§ What the task asks
Copy out, from the entries below, each line holding the string "unsure".

Records from a data collection:

When a C atom (in C8H13Pt; bonded to H and 2 C, and to 2 Mo of the surface) of the adsorbed product of the step Pt(MeCp)Me3 → Pt(MeCp)Me2* + Me* on bare Mo(110) (coverage 0.89 per nm²) is calculated with r2SCAN ΔSCF on r2SCAN+rVV10 geometries (remark: not checked against measurements; the product may have lower forms), the core-level C 1s binding-energy shift (relative to C bonded to H, 2 C and Pt in gaseous Pt(MeCp)Me3, 1.43, 1.43 and 2.33 Å from its heavy neighbours, after adding the adsorbate-free surface's work function) is -1.23 eV, the initial-state part of the C 1s shift (relative to C bonded to H, 2 C and Pt in gaseous Pt(MeCp)Me3, 1.43, 1.43 and 2.33 Å from its heavy neighbours, after adding the adsorbate-free surface's work function) is 1.25 eV and the final-state (screening) part of the C 1s shift (relative to C bonded to H, 2 C and Pt in gaseous Pt(MeCp)Me3, 1.43, 1.43 and 2.33 Å from its heavy neighbours, after adding the adsorbate-free surface's work function) is -2.48 eV.

We ran DFT (r2SCAN) on an In atom (with a share of the trapped electrons; neighbours O at 2.12, 2.15, 2.18 and 2.32 Å; nearest metal Ga at 2.81 Å; 1.89 Å from the defect) at an O vacancy (charge 0; the missing O was bonded to 1 In and 2 Ga; nearest metals Ga at 1.5 Å, In at 1.9 Å, Ga at 2.7 Å, Zn at 3.2 Å and Zn at 3.3 Å) in low-density a-InGaZnO4 model with ρ = 4.75 g·cm⁻³ (remark: not checked against measurements; a learned potential made the glass; with the core hole its sign may differ) and found that its initial-state contribution to the In 1s binding energy shift from the average over In atoms in the defect-free film is 0.23 eV and its initial-state indium 1s core-electron binding energy minus that of the same atom without the defect is -0.02 eV.

We ran PBEsol ΔSCF on r2SCAN+rVV10 geometries on a C atom (bonded to 3 H and C; one of 3 alike) of gaseous (3-aminopropyl)triethoxysilane (APTES) (isolated molecule) and found that its C 1s core-electron binding energy (CEBE) relative to vacuum after calibration to a single measured line is 290.30 eV and its ΔBE(C 1s) vs. gas-phase CH4 (reference C bonded to 4 H) is -0.54 eV.

We ran HSE06 on r2SCAN geometries on an O atom (bonded to 4 In; 3.95 Å from the defect) at interstitial H (charge -1; as a hydroxyl; nearest metals In at 2.4 Å, In at 2.7 Å, In at 2.7 Å, In at 2.7 Å and In at 2.8 Å) in amorphous In-Zn oxide (In:Zn = 5:1) (remark: such values missed their lab check; a learned potential made the glass; it may ionize in a larger cell; metals trap two of the electrons, and in HSE06 such forms are almost never as stable as charge +1) and found that its ¹⁷O NMR quadrupolar coupling parameter C_Q is -1.67 MHz.

When V_OsV_Al in cubic OsAl (No. 221) is calculated with PBEsol + transition-state theory with r2SCAN vibrations (remark: the same calculation in r2SCAN missed its lab check on diffusion in compounds; its lowest form is 2 × Os vacancy plus Os on Al's site; a lower path may exist; an unusually large prefactor, for which the harmonic approximation is untested), the log10 of the defect diffusion coefficient in cm²/s at 300 °C is -25.6.

We ran r2SCAN+rVV10 on Zr on W's site beside O on Se's site in free-standing monolayer 2H-WSe2 (remark: not checked against measurements) and found that its formation energy when neutral (from hcp Zr, O2 gas, bcc W and solid Se) is -3.43 eV.

We ran PBEsol + Boltzmann transport with a constant relaxation time on orthorhombic IrIn2 (No. 70) (r2SCAN structure, axes a < b < c) (remark: the same calculation in r2SCAN missed its lab check on Hall coefficients for a constant mean free path) and found that its ordinary Hall coefficient for B ∥ a and ωcτ ≪ 1 at 295 K (RH < 0 for electrons) is -1.41 ×10⁻¹⁰ m³/C, its ordinary Hall coefficient R0 at 295 K in a weak field parallel to b (negative for electron-like carriers) is 3.10 ×10⁻¹⁰ m³/C, its low-field ordinary RH (295 K, H ∥ c) is 1.28 ×10⁻¹⁰ m³/C and its direction-averaged initial slope dρ_H/dB of the ordinary Hall resistivity at 295 K (negative if electron-like) is 0.993 ×10⁻¹⁰ m³/C.

We ran HSE06 on r2SCAN geometries on the (111) intrinsic stacking fault in cubic Ge (No. 227) (under 3% tensile strain along the plane's normal, counting the work against that constant stress) (remark: not checked against measurements; the cell has little or no gap) and found that its planar fault energy is 56.6 mJ/m².

When one impact of a neutral 25 eV Cl atom on bare monoclinic HfO2(-111) slab (incident along the normal, aimed at a point 0.1 Å from the highest Hf atom, on a line that passes 1.69 Å from O at the top and 0.10 Å from Hf 0.9 Å below the top, slab at 0 K, at the moment of the greatest force on the projectile) is calculated with DFT (r2SCAN) (remark: not checked against measurements; one trajectory, not a mean), the relative potential energy (reference: substrate at rest, projectile far from the surface) is 20.63 eV.

When an O atom (neighbours Ga at 1.79 Å (which has 4 O), Ga at 1.88 Å (3 O), Zn at 2.03 Å (6 O); 2.68 Å from the defect) at an O vacancy (charge 0; the missing O was bonded to 1 In and 2 Ga; nearest metals Ga at 1.2 Å, In at 1.9 Å, Ga at 2.1 Å, Ga at 3.3 Å and Zn at 3.4 Å) in amorphous InGaZnO_x (In/Ga/Zn molar ratio 2/1/2) is calculated with DFT (r2SCAN) (remark: such values missed their lab check; a learned potential made the glass; it may ionize in a larger cell), the ¹⁷O NMR quadrupolar coupling parameter C_Q is 4.65 MHz and the ηQ is 0.72.

When MoH2(ads) on Mo5Si3(110) with Si termination is calculated with rev-vdW-DF2, the net Bader charge of the adsorbate is -0.43 e, the ΔΦ_ads at an area of 1.01 nm² per adsorbate is -0.33 eV and the upper end of the adsorbate's harmonic vibrational spectrum is 1308 cm^-1.

When the gas-phase reaction Ir(C5Me5)(CO)2 → Ir(C5Me5)(CO) + CO is calculated with r2SCAN-D4//PBE0-D3(BJ) (remark: not checked against measurements; a ground state's spin is unsure), the bond dissociation enthalpy, ΔH_298 is 290.0 kJ/mol.

We ran ωB97M-V//ωB97X-D3(BJ) on gaseous CoH(CO)3 (name: tricarbonylhydridocobalt) (remark: not checked against measurements; unsure, as CCSD(T) disagrees; the double hybrid and the other functionals disagree) and found that its vertical IE is 7.49 eV and its adiabatic ionization potential is 7.19 eV.

We ran r2SCAN-D4//PBE0-D3(BJ) on the gas-phase reaction Ir(allyl)(cod) + NH3 → Ir(NH2)(cod) + propene (cod: 1,5-cyclooctadiene) (remark: not checked against measurements; a species has a lower, rearranged form) and found that its reaction enthalpy ΔHr at T = 298 K is 107.8 kJ/mol.

When gaseous iBu (name: isobutyl radical) is calculated with ωB97X-D3(BJ), the Hirshfeld charge of the CH2 group is -0.01 e, the Hirshfeld charge of the CH group is 0.00 e, the Hirshfeld (stockholder) charge of each CH3 group is 0.01 e, the Hirshfeld ρs(CH2 group) is 0.85, the Hirshfeld ρs(CH group) is 0.10 and the integrated spin density per CH3 group (Hirshfeld partitioning) is 0.02.

When one Ne atom on free-standing monolayer h-BN with a six-atom hole (one ring) whose 6 rim atoms each carry one H is calculated with rev-vdW-DF2 on r2SCAN+rVV10 geometries (remark: r2SCAN+rVV10 missed its lab check on the few such cases measured), the adsorption energy at the physisorption minimum (negative for binding) is -0.036 eV.

When a C atom (in C14H17Ru; bonded to 2 H and C, and to 2 Ru of the surface) of the adsorbed product of the step Ru(EtCp)2 → C14H17Ru* + H* (Ru(EtCp)2 dissociates at a C-H bond of an ethyl's CH3) on pristine ruthenium (0001) substrate (coverage 0.99 per nm²) is calculated with r2SCAN+rVV10 (remark: the product may have lower forms), the smallest bonded C–H distance is 1.11 Å, the C-H bond length (max) is 1.16 Å, the internuclear distance of the carbon-carbon bond is 1.54 Å, the length of the shortest bond from carbon to surface ruthenium is 2.16 Å, the longest C–Ru bond length to the surface is 2.36 Å and the z coordinate relative to the highest non-hydrogen atom of the slab without adsorbate is 1.8 Å.

We ran rev-vdW-DF2 on gaseous Ti(C5Me5)(C5H12NO)(Me)2 (C5H12NO has SMILES CN([O-])C(C)(C)C) (from the crystal with space group P21/c, 4 formula units per primitive cell) and found that its molecular dipole moment is 1.79 D, its average length of the Ti–O bonds is 1.908 Å, its average length of the Ti–C bonds is 2.330 Å and its average length of the Ti–N bonds is 2.230 Å.

We ran scalar-relativistic Hartree-Fock on an isolated Ne⁰–Bi⁰ atom pair (lowest electronic state found, relative to the separate atoms) (remark: not checked against measurements) and found that its two-body interaction energy at 0.25 Å separation is 8005.0 eV, its two-body interaction energy at 0.3 Å separation is 5160.5 eV, its two-body interaction energy at 0.35 Å separation is 3495.6 eV, its two-body interaction energy at 0.4 Å separation is 2459.5 eV, its two-body interaction energy at 0.45 Å separation is 1772.2 eV and its two-body interaction energy at 0.5 Å separation is 1297.3 eV.

We ran r2SCAN+rVV10 on the reaction Si-O + HF → Si-F + H-O of one molecule with one Si-O bond in organosilicate glass (SiCOH) with one methyl group to each Si (modelled as Si22C22O33H66) (at one 1.63 Å bond picked for a low product, with the attacked Si bonded to 3 O and 1 C, and the leaving O to 2 Si at an angle of 135° to the bond, at the transition state) (remark: the glass is a bond-switching model) and found that its imaginary-mode wavenumber with the rest of the host held rigid is 193 cm^-1, its distance between the attacked Si and the leaving O is 1.79 Å, its Si–F distance (attacked atom to the molecule's F) is 2.01 Å, its F–H distance (F from the molecule, H the transferred atom) is 1.37 Å and its distance d(O–H) between the leaving and transferred atoms is 1.05 Å.

We ran r2SCAN ΔSCF on r2SCAN+rVV10 geometries on a Si atom (in F3Si; bonded to 3 F, and to O and F of the surface) of reacted SiF4 (split into F3Si (on Al, F and O) and F (on Al)) on a-Al2O3 (7.2 F/nm²) (coverage 0.90 per nm²) (remark: its lab check passed, but had no case like this; one small patch, and a learned potential made the glass; the surface is metastable, as it has a lower form; other products may be lower) and found that its silicon 2p3/2 ionisation energy referred to the adsorbate-free surface's vacuum level after calibration against a single measured line is 110.98 eV.

When an O atom (bonded to 2 Ga and 1 Zn; 3.79 Å from the defect) at interstitial H (charge -1; as a hydroxyl; nearest metals Ga at 2.4 Å, Zn at 2.4 Å, Ga at 2.7 Å, Ga at 2.8 Å and Ga at 2.8 Å) in a-Ga-Zn-O (cation ratio Ga:Zn = 1:1) is calculated with LAK on r2SCAN geometries (remark: such values missed their lab check; a learned potential made the glass; metals trap two of the electrons, and in HSE06 such forms are almost never as stable as charge +1; includes a lasting rearrangement of the glass), the ¹⁷O NMR quadrupolar coupling parameter C_Q is 5.04 MHz.

When an isolated pair of neutral Mn and Zr atoms (lowest electronic state found, relative to the separate atoms) is calculated with scalar-relativistic Hartree-Fock (remark: not checked against measurements), the two-body interaction energy at 1.2 Å separation is 42.53 eV, the two-body interaction energy at 1.3 Å separation is 28.60 eV, the two-body interaction energy at 1.4 Å separation is 19.89 eV, the two-body interaction energy at 1.5 Å separation is 14.04 eV, the two-body interaction energy at 1.6 Å separation is 10.23 eV and the two-body interaction energy at 1.8 Å separation is 5.761 eV.

When [Co(C2H3O2)(OH)(H2O)4] (solvent: water) (octahedral, quartet, ligand bound by 1 carboxyl O; ligand, in any protonation state: acetate) is calculated with B3LYP-D4/C-PCM with 12 explicit outer waters, the dav(Co–O_carboxyl) is 2.124 Å, the average Co–OH bond length is 2.043 Å, the mean Co–O(aqua) distance is 2.179 Å, the number of H-bonds donated to outer-shell waters is 7 and the H-bond count with outer waters (solute as acceptor) is 6.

§ Output
When the gas-phase reaction Ir(C5Me5)(CO)2 → Ir(C5Me5)(CO) + CO is calculated with r2SCAN-D4//PBE0-D3(BJ) (remark: not checked against measurements; a ground state's spin is unsure), the bond dissociation enthalpy, ΔH_298 is 290.0 kJ/mol.
We ran ωB97M-V//ωB97X-D3(BJ) on gaseous CoH(CO)3 (name: tricarbonylhydridocobalt) (remark: not checked against measurements; unsure, as CCSD(T) disagrees; the double hybrid and the other functionals disagree) and found that its vertical IE is 7.49 eV and its adiabatic ionization potential is 7.19 eV.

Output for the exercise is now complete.